PROBLEM DETAILS: Nothing but the lines below between the line holding "state 0.69 eV \\" and the line holding "HCN(a) → CH(a)", inclusive, should appear in the answer, each set down exactly.

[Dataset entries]
# # # # #
First-principles data

compound & system & method & remark & result \\
\hline
reaction Ru(chd)(CO)3* → Ru(cyclo[CH2CHCHCHCHCH])(CO)3* + H* on Ru(0001) precovered with 3.8 NH per nm² & 1.59 nm² cell, chd: 1,3-cyclohexadiene & rev-vdW-DF2 & this method missed its lab check on clean surfaces' barriers & barrier height from the adsorbed reactant to the transition state 0.66 eV; Ea,app (from the gas-phase reactant) -2.58 eV; transition-state destabilization relative to the clean surface, both energies referenced to the gas (positive = less stable) 0.61 eV \\
the reaction Co(cyclo[C(CHCH3)CHCHCHCH])(EtCp)* → Co(EtCp)* + cyclo[C(CHCH3)CHCHCHCH]* on Co(0001) & - & r²SCAN+rVV10//rev-vdW-DF2 & the same calculation in rev-vdW-DF2 missed its lab check; its magnetic state may differ from rev-vdW-DF2's & barrier height from the adsorbed reactant to the transition state 0.84 eV \\
cyclo[C(CH2CH3)CH2CH2CHCHCH]* → cyclo[C(CH2CH3)CH2CHCHCHCH]* + H* on Mo(110) & - & optB88-vdW//rev-vdW-DF2 & the same calculation in rev-vdW-DF2 missed its lab check & barrier height from the adsorbed reactant to the transition state 0.20 eV; Ea,app (from the gas-phase reactant) -2.31 eV \\
elementary step *Ti(NH)Cl3 → *Ti(HCl)NCl2 on the N/Ti-terminated (100) surface of TiN & - & r²SCAN+rVV10//rev-vdW-DF2 & the same calculation in rev-vdW-DF2 missed its lab check & barrier height from the adsorbed reactant to the transition state 2.70 eV \\
H atom transfer from adsorbed W(CH3)2 to the Si-terminated (112) surface of tetragonal WSi2, leaving W(CH2)(CH3)* & - & optB88-vdW//rev-vdW-DF2 & the same calculation in rev-vdW-DF2 missed its lab check; the barrier may be too low, as DFT didn't follow the whole path & barrier height from the adsorbed reactant to the transition state 0.65 eV \\
*SiH2I → *SiHI + *H on NiSi2(111) (Si-terminated) & - & rev-vdW-DF2 & this method missed its lab check & barrier height from the adsorbed reactant to the transition state 0.69 eV \\
the reaction CCHCHC* → CHCHC* + C* on Si-terminated C49-TiSi2(021) (axes a < c < b) & - & optB88-vdW//rev-vdW-DF2 & the same calculation in rev-vdW-DF2 missed its lab check & barrier height from the adsorbed reactant to the transition state 1.33 eV \\
HCN(a) → CH(a) + N(a) on CoSi(100)-Co/Si & - & rev-vdW-DF2 & this method missed its lab check & barrier height from the adsorbed reactant to the transition state 1.28 eV; Ea,app (from the gas-phase reactant) 0.02 eV \\
splitting of surface-bound N2H4 into 2 surface-bound NH2 fragments on the (111) face of rhodium already carrying 3.0 CH2CHCH2 per square nanometer & cell cross-section 1.01 nm^2 & r²SCAN+rVV10//rev-vdW-DF2 & the same calculation in rev-vdW-DF2 missed its lab check on clean surfaces' barriers; the slab's lower magnetic state isn't used & barrier height from the adsorbed reactant to the transition state 0.40 eV; Ea,rev (from separately adsorbed products) 1.99 eV; transition-state destabilization relative to the clean surface, both energies referenced to the gas (positive = less stable) 0.46 eV \\
splitting of CH3NH2* into CH3* and NH2* on the Al3Ti(110) surface with aluminum as the outermost layer & - & r²SCAN+rVV10//rev-vdW-DF2 & the same calculation in rev-vdW-DF2 missed its lab check; may include the slab's own magnetism & barrier height from the adsorbed reactant to the transition state 1.88 eV; Ea,app (from the gas-phase reactant) 0.73 eV \\
IrCl(CO)3 dissociation into IrCl(CO)2 and CO on the Si-terminated (011) surface of IrSi (lattice axes b < a < c) & - & optB88-vdW//rev-vdW-DF2 & the same calculation in rev-vdW-DF2 missed its lab check; it probably has a faster way to split & barrier height from the adsorbed reactant to the transition state 0.06 eV; Ea,app (from the gas-phase reactant) -2.82 eV \\
reaction AlH(N(CH3)2)2* → Al(N(CH3)2)2* + H* on Al-terminated γ-TiAl(110) & - & optB88-vdW//rev-vdW-DF2 & the same calculation in rev-vdW-DF2 missed its lab check & barrier height from the adsorbed reactant to the transition state 0.30 eV; Ea,app (from the gas-phase reactant) -2.56 eV \\
reaction MoH2Cp2* → MoH2(cyclo[CCHCHCHCH])(Cp)* + H* on Si-terminated hexagonal MoSi2(10-11) & - & r²SCAN+rVV10//rev-vdW-DF2 & the same calculation in rev-vdW-DF2 missed its lab check & barrier height from the adsorbed reactant to the transition state 0.79 eV; Ea,app (from the gas-phase reactant) -0.54 eV \\
the reaction AlHCl* → AlH* + Cl* on Al/Ni-terminated NiAl(110) & - & optB88-vdW//rev-vdW-DF2 & the same calculation in rev-vdW-DF2 missed its lab check; the saddle has no imaginary mode on a rigid slab & barrier height from the adsorbed reactant to the transition state 0.60 eV \\
decomposition of surface-bound SiH4 to surface-bound SiH3 and hydrogen adatom on W(110) & - & rev-vdW-DF2 & this method missed its lab check; it probably has a faster way to split & barrier height from the adsorbed reactant to the transition state 0.02 eV; Ea,app (from the gas-phase reactant) -2.67 eV \\
decomposition of surface-bound ZnF2 to surface-bound ZnF and fluorine adatom on Ir(111) & - & RPBE//rev-vdW-DF2 & - & barrier height from the adsorbed reactant to the transition state 0.11 eV; Ea,app (from the gas-phase reactant) -0.59 eV \\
# # # # #
EXERCISE SOLUTION:
*SiH2I → *SiHI + *H on NiSi2(111) (Si-terminated) & - & rev-vdW-DF2 & this method missed its lab check & barrier height from the adsorbed reactant to the transition state 0.69 eV \\
the reaction CCHCHC* → CHCHC* + C* on Si-terminated C49-TiSi2(021) (axes a < c < b) & - & optB88-vdW//rev-vdW-DF2 & the same calculation in rev-vdW-DF2 missed its lab check & barrier height from the adsorbed reactant to the transition state 1.33 eV \\
HCN(a) → CH(a) + N(a) on CoSi(100)-Co/Si & - & rev-vdW-DF2 & this method missed its lab check & barrier height from the adsorbed reactant to the transition state 1.28 eV; Ea,app (from the gas-phase reactant) 0.02 eV \\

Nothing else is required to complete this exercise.